When you output the entries, begin with the first line and end with the line containing "C32H34N2O2S2 & P-1, No.", keeping each line exactly as it is.

-------- DATA IN THIS EXERCISE

compound & symmetry & theory & result \\
\hline
ScAlV2O6 & P1, No. 1 & r2SCAN+U & quadrupole coupling size (Al) 2.11 MHz; highest NQR line (Al) 0.614 MHz \\
C32H34N2O2S2 & P-1, No. 2 & r2SCAN+rVV10 & electron mass (along a) 1.0 m_e \\
YIrZn & Cmcm & DFT-r2SCAN & mean Bader basin volume (Y) 15.1 Å³; mean Bader basin volume (Ir) 26.4 Å³; mean Bader basin volume (Zn) 15.0 Å³ \\
SrRh4Sn2 & P42/mnm, No. 136 & DFT-r2SCAN & interband ε2 (3 eV) 14; interband ε2 (5 eV) 5.1 \\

----------------

_SOLUTION TO THIS PROBLEM_
compound & symmetry & theory & result \\
\hline
ScAlV2O6 & P1, No. 1 & r2SCAN+U & quadrupole coupling size (Al) 2.11 MHz; highest NQR line (Al) 0.614 MHz \\
C32H34N2O2S2 & P-1, No. 2 & r2SCAN+rVV10 & electron mass (along a) 1.0 m_e \\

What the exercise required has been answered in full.